-- What the task requires --
Below are entries to return in full. Keep each one exact.
*** Begin section ***
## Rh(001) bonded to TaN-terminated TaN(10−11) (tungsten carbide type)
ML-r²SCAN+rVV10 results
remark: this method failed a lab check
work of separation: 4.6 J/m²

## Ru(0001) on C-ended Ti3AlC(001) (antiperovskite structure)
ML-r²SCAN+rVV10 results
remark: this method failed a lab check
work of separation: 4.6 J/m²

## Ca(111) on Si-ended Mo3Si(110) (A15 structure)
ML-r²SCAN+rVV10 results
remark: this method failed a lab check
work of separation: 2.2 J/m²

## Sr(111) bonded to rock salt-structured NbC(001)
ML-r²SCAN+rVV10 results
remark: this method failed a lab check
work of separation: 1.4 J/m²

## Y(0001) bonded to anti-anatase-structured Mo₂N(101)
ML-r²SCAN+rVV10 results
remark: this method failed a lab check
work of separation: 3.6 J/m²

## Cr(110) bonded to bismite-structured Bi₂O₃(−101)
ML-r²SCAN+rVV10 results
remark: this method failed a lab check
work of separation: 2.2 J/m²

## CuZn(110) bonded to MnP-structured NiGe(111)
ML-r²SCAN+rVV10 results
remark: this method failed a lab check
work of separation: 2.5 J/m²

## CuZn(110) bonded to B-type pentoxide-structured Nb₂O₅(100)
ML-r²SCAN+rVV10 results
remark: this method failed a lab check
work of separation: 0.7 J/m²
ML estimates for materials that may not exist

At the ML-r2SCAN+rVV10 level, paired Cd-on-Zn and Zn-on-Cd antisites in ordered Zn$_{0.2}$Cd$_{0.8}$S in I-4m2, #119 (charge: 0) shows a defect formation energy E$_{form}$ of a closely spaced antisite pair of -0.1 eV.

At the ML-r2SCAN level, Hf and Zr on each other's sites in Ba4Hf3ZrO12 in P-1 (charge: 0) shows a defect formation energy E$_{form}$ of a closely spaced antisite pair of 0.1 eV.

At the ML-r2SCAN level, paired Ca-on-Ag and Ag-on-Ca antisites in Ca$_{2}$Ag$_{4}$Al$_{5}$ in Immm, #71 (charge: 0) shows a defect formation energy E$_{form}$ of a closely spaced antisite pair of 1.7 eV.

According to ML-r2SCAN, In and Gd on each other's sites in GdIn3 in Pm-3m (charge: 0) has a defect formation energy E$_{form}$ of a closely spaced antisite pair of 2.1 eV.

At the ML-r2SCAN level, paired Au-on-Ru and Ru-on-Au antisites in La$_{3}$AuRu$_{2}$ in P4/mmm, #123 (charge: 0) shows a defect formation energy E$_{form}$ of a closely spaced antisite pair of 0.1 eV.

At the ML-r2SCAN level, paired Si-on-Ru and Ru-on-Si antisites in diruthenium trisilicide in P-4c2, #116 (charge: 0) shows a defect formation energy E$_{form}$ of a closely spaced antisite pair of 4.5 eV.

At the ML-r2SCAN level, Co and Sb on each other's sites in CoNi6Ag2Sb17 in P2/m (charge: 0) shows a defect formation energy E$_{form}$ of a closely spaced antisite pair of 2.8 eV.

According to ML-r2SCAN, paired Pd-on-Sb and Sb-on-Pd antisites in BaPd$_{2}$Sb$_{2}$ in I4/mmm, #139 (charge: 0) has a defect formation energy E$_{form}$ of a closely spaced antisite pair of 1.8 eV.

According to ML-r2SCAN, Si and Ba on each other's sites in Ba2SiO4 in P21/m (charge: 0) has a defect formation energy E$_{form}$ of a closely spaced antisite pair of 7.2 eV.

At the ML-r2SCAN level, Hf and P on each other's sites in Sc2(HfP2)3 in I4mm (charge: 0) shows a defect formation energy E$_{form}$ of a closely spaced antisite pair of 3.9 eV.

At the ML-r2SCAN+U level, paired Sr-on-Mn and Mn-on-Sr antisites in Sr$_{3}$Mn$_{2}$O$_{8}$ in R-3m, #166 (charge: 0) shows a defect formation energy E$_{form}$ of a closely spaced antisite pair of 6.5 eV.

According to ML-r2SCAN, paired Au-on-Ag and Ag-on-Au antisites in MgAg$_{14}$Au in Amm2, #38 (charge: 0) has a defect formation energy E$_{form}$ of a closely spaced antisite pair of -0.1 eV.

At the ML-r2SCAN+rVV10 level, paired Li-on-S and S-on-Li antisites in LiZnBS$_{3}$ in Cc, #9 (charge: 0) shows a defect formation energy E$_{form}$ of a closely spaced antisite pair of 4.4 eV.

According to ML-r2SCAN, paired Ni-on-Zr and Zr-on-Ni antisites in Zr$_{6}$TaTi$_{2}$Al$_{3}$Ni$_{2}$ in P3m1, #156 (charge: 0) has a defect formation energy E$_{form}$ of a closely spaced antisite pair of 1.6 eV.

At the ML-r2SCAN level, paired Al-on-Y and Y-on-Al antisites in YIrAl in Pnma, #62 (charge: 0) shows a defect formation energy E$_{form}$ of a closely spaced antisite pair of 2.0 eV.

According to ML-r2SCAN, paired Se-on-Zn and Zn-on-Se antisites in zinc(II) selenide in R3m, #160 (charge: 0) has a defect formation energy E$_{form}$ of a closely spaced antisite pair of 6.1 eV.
*** End section ***
-- Result of this task --
## Rh(001) bonded to TaN-terminated TaN(10−11) (tungsten carbide type)
ML-r²SCAN+rVV10 results
remark: this method failed a lab check
work of separation: 4.6 J/m²

## Ru(0001) on C-ended Ti3AlC(001) (antiperovskite structure)
ML-r²SCAN+rVV10 results
remark: this method failed a lab check
work of separation: 4.6 J/m²

## Ca(111) on Si-ended Mo3Si(110) (A15 structure)
ML-r²SCAN+rVV10 results
remark: this method failed a lab check
work of separation: 2.2 J/m²

## Sr(111) bonded to rock salt-structured NbC(001)
ML-r²SCAN+rVV10 results
remark: this method failed a lab check
work of separation: 1.4 J/m²

## Y(0001) bonded to anti-anatase-structured Mo₂N(101)
ML-r²SCAN+rVV10 results
remark: this method failed a lab check
work of separation: 3.6 J/m²

## Cr(110) bonded to bismite-structured Bi₂O₃(−101)
ML-r²SCAN+rVV10 results
remark: this method failed a lab check
work of separation: 2.2 J/m²

## CuZn(110) bonded to MnP-structured NiGe(111)
ML-r²SCAN+rVV10 results
remark: this method failed a lab check
work of separation: 2.5 J/m²

## CuZn(110) bonded to B-type pentoxide-structured Nb₂O₅(100)
ML-r²SCAN+rVV10 results
remark: this method failed a lab check
work of separation: 0.7 J/m²
ML estimates for materials that may not exist

At the ML-r2SCAN+rVV10 level, paired Cd-on-Zn and Zn-on-Cd antisites in ordered Zn$_{0.2}$Cd$_{0.8}$S in I-4m2, #119 (charge: 0) shows a defect formation energy E$_{form}$ of a closely spaced antisite pair of -0.1 eV.

At the ML-r2SCAN level, Hf and Zr on each other's sites in Ba4Hf3ZrO12 in P-1 (charge: 0) shows a defect formation energy E$_{form}$ of a closely spaced antisite pair of 0.1 eV.

At the ML-r2SCAN level, paired Ca-on-Ag and Ag-on-Ca antisites in Ca$_{2}$Ag$_{4}$Al$_{5}$ in Immm, #71 (charge: 0) shows a defect formation energy E$_{form}$ of a closely spaced antisite pair of 1.7 eV.

According to ML-r2SCAN, In and Gd on each other's sites in GdIn3 in Pm-3m (charge: 0) has a defect formation energy E$_{form}$ of a closely spaced antisite pair of 2.1 eV.

At the ML-r2SCAN level, paired Au-on-Ru and Ru-on-Au antisites in La$_{3}$AuRu$_{2}$ in P4/mmm, #123 (charge: 0) shows a defect formation energy E$_{form}$ of a closely spaced antisite pair of 0.1 eV.

At the ML-r2SCAN level, paired Si-on-Ru and Ru-on-Si antisites in diruthenium trisilicide in P-4c2, #116 (charge: 0) shows a defect formation energy E$_{form}$ of a closely spaced antisite pair of 4.5 eV.

At the ML-r2SCAN level, Co and Sb on each other's sites in CoNi6Ag2Sb17 in P2/m (charge: 0) shows a defect formation energy E$_{form}$ of a closely spaced antisite pair of 2.8 eV.

According to ML-r2SCAN, paired Pd-on-Sb and Sb-on-Pd antisites in BaPd$_{2}$Sb$_{2}$ in I4/mmm, #139 (charge: 0) has a defect formation energy E$_{form}$ of a closely spaced antisite pair of 1.8 eV.

According to ML-r2SCAN, Si and Ba on each other's sites in Ba2SiO4 in P21/m (charge: 0) has a defect formation energy E$_{form}$ of a closely spaced antisite pair of 7.2 eV.

At the ML-r2SCAN level, Hf and P on each other's sites in Sc2(HfP2)3 in I4mm (charge: 0) shows a defect formation energy E$_{form}$ of a closely spaced antisite pair of 3.9 eV.

At the ML-r2SCAN+U level, paired Sr-on-Mn and Mn-on-Sr antisites in Sr$_{3}$Mn$_{2}$O$_{8}$ in R-3m, #166 (charge: 0) shows a defect formation energy E$_{form}$ of a closely spaced antisite pair of 6.5 eV.

According to ML-r2SCAN, paired Au-on-Ag and Ag-on-Au antisites in MgAg$_{14}$Au in Amm2, #38 (charge: 0) has a defect formation energy E$_{form}$ of a closely spaced antisite pair of -0.1 eV.

At the ML-r2SCAN+rVV10 level, paired Li-on-S and S-on-Li antisites in LiZnBS$_{3}$ in Cc, #9 (charge: 0) shows a defect formation energy E$_{form}$ of a closely spaced antisite pair of 4.4 eV.

According to ML-r2SCAN, paired Ni-on-Zr and Zr-on-Ni antisites in Zr$_{6}$TaTi$_{2}$Al$_{3}$Ni$_{2}$ in P3m1, #156 (charge: 0) has a defect formation energy E$_{form}$ of a closely spaced antisite pair of 1.6 eV.

At the ML-r2SCAN level, paired Al-on-Y and Y-on-Al antisites in YIrAl in Pnma, #62 (charge: 0) shows a defect formation energy E$_{form}$ of a closely spaced antisite pair of 2.0 eV.

According to ML-r2SCAN, paired Se-on-Zn and Zn-on-Se antisites in zinc(II) selenide in R3m, #160 (charge: 0) has a defect formation energy E$_{form}$ of a closely spaced antisite pair of 6.1 eV.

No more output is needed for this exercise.